* PROBLEM DETAILS *
Retype the data exactly, so that every line matches the original.

* ENTRIES PROVIDED *
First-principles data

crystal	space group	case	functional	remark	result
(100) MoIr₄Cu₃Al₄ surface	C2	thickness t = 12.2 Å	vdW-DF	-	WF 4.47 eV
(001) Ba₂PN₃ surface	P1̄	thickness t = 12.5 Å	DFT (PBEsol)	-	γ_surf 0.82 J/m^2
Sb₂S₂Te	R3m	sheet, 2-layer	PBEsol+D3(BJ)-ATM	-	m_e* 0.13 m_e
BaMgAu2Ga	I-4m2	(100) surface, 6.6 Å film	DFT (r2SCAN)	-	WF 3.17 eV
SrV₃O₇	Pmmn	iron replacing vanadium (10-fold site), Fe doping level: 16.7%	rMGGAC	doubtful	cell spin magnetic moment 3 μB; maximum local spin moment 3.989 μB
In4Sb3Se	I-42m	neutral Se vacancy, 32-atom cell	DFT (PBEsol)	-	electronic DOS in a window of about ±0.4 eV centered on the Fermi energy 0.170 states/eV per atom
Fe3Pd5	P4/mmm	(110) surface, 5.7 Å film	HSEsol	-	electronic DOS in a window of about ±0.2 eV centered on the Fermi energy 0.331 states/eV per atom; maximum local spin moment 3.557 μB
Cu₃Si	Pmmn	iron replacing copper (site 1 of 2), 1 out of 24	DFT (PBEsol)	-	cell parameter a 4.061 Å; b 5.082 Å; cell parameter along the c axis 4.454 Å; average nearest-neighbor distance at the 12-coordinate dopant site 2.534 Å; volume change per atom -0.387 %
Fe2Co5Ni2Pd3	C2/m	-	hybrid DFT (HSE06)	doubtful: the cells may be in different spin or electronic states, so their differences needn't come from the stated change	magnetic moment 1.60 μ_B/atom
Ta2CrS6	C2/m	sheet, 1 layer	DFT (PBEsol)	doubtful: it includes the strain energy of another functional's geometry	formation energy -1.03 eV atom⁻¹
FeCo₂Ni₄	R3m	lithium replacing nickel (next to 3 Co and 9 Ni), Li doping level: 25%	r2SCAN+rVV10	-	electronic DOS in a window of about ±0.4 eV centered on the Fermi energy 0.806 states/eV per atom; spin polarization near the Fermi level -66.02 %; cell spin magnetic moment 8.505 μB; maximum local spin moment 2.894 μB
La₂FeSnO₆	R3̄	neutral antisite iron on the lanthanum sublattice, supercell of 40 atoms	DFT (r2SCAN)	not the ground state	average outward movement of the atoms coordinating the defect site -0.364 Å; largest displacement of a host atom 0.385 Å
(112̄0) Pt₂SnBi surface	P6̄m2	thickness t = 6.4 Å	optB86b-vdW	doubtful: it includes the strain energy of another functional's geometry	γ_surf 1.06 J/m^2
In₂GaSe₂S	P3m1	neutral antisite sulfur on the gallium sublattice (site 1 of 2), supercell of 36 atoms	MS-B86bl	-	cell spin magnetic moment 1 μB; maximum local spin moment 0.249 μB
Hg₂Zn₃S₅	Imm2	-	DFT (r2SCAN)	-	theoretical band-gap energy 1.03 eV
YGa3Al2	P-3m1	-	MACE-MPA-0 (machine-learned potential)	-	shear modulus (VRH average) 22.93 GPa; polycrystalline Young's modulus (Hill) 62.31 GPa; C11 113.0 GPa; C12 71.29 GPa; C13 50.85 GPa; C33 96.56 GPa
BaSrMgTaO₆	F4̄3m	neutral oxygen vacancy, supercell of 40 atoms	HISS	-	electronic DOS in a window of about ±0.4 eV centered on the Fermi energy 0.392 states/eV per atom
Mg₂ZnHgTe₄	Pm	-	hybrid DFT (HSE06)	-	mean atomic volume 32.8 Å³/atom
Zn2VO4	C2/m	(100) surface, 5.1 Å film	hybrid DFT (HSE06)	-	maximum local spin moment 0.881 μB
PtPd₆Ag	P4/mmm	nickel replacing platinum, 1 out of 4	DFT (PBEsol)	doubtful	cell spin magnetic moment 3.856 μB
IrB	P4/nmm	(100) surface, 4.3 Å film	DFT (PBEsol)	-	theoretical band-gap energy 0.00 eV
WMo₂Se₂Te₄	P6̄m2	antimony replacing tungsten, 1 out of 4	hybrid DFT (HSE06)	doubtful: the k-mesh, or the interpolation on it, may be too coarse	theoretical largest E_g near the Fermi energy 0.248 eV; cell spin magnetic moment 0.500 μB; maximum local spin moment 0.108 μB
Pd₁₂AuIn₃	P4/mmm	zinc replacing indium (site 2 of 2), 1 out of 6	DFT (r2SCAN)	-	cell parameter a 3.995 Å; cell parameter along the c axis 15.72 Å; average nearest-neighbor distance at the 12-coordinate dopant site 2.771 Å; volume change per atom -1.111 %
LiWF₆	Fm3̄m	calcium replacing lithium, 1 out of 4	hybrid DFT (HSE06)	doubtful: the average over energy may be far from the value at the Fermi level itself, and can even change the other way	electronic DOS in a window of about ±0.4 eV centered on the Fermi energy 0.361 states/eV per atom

* RESPONSE TO THIS EXERCISE *
First-principles data

crystal	space group	case	functional	remark	result
(100) MoIr₄Cu₃Al₄ surface	C2	thickness t = 12.2 Å	vdW-DF	-	WF 4.47 eV
(001) Ba₂PN₃ surface	P1̄	thickness t = 12.5 Å	DFT (PBEsol)	-	γ_surf 0.82 J/m^2
Sb₂S₂Te	R3m	sheet, 2-layer	PBEsol+D3(BJ)-ATM	-	m_e* 0.13 m_e
BaMgAu2Ga	I-4m2	(100) surface, 6.6 Å film	DFT (r2SCAN)	-	WF 3.17 eV
SrV₃O₇	Pmmn	iron replacing vanadium (10-fold site), Fe doping level: 16.7%	rMGGAC	doubtful	cell spin magnetic moment 3 μB; maximum local spin moment 3.989 μB
In4Sb3Se	I-42m	neutral Se vacancy, 32-atom cell	DFT (PBEsol)	-	electronic DOS in a window of about ±0.4 eV centered on the Fermi energy 0.170 states/eV per atom
Fe3Pd5	P4/mmm	(110) surface, 5.7 Å film	HSEsol	-	electronic DOS in a window of about ±0.2 eV centered on the Fermi energy 0.331 states/eV per atom; maximum local spin moment 3.557 μB
Cu₃Si	Pmmn	iron replacing copper (site 1 of 2), 1 out of 24	DFT (PBEsol)	-	cell parameter a 4.061 Å; b 5.082 Å; cell parameter along the c axis 4.454 Å; average nearest-neighbor distance at the 12-coordinate dopant site 2.534 Å; volume change per atom -0.387 %
Fe2Co5Ni2Pd3	C2/m	-	hybrid DFT (HSE06)	doubtful: the cells may be in different spin or electronic states, so their differences needn't come from the stated change	magnetic moment 1.60 μ_B/atom
Ta2CrS6	C2/m	sheet, 1 layer	DFT (PBEsol)	doubtful: it includes the strain energy of another functional's geometry	formation energy -1.03 eV atom⁻¹
FeCo₂Ni₄	R3m	lithium replacing nickel (next to 3 Co and 9 Ni), Li doping level: 25%	r2SCAN+rVV10	-	electronic DOS in a window of about ±0.4 eV centered on the Fermi energy 0.806 states/eV per atom; spin polarization near the Fermi level -66.02 %; cell spin magnetic moment 8.505 μB; maximum local spin moment 2.894 μB
La₂FeSnO₆	R3̄	neutral antisite iron on the lanthanum sublattice, supercell of 40 atoms	DFT (r2SCAN)	not the ground state	average outward movement of the atoms coordinating the defect site -0.364 Å; largest displacement of a host atom 0.385 Å
(112̄0) Pt₂SnBi surface	P6̄m2	thickness t = 6.4 Å	optB86b-vdW	doubtful: it includes the strain energy of another functional's geometry	γ_surf 1.06 J/m^2
In₂GaSe₂S	P3m1	neutral antisite sulfur on the gallium sublattice (site 1 of 2), supercell of 36 atoms	MS-B86bl	-	cell spin magnetic moment 1 μB; maximum local spin moment 0.249 μB
Hg₂Zn₃S₅	Imm2	-	DFT (r2SCAN)	-	theoretical band-gap energy 1.03 eV
YGa3Al2	P-3m1	-	MACE-MPA-0 (machine-learned potential)	-	shear modulus (VRH average) 22.93 GPa; polycrystalline Young's modulus (Hill) 62.31 GPa; C11 113.0 GPa; C12 71.29 GPa; C13 50.85 GPa; C33 96.56 GPa
BaSrMgTaO₆	F4̄3m	neutral oxygen vacancy, supercell of 40 atoms	HISS	-	electronic DOS in a window of about ±0.4 eV centered on the Fermi energy 0.392 states/eV per atom
Mg₂ZnHgTe₄	Pm	-	hybrid DFT (HSE06)	-	mean atomic volume 32.8 Å³/atom
Zn2VO4	C2/m	(100) surface, 5.1 Å film	hybrid DFT (HSE06)	-	maximum local spin moment 0.881 μB
PtPd₆Ag	P4/mmm	nickel replacing platinum, 1 out of 4	DFT (PBEsol)	doubtful	cell spin magnetic moment 3.856 μB
IrB	P4/nmm	(100) surface, 4.3 Å film	DFT (PBEsol)	-	theoretical band-gap energy 0.00 eV
WMo₂Se₂Te₄	P6̄m2	antimony replacing tungsten, 1 out of 4	hybrid DFT (HSE06)	doubtful: the k-mesh, or the interpolation on it, may be too coarse	theoretical largest E_g near the Fermi energy 0.248 eV; cell spin magnetic moment 0.500 μB; maximum local spin moment 0.108 μB
Pd₁₂AuIn₃	P4/mmm	zinc replacing indium (site 2 of 2), 1 out of 6	DFT (r2SCAN)	-	cell parameter a 3.995 Å; cell parameter along the c axis 15.72 Å; average nearest-neighbor distance at the 12-coordinate dopant site 2.771 Å; volume change per atom -1.111 %
LiWF₆	Fm3̄m	calcium replacing lithium, 1 out of 4	hybrid DFT (HSE06)	doubtful: the average over energy may be far from the value at the Fermi level itself, and can even change the other way	electronic DOS in a window of about ±0.4 eV centered on the Fermi energy 0.361 states/eV per atom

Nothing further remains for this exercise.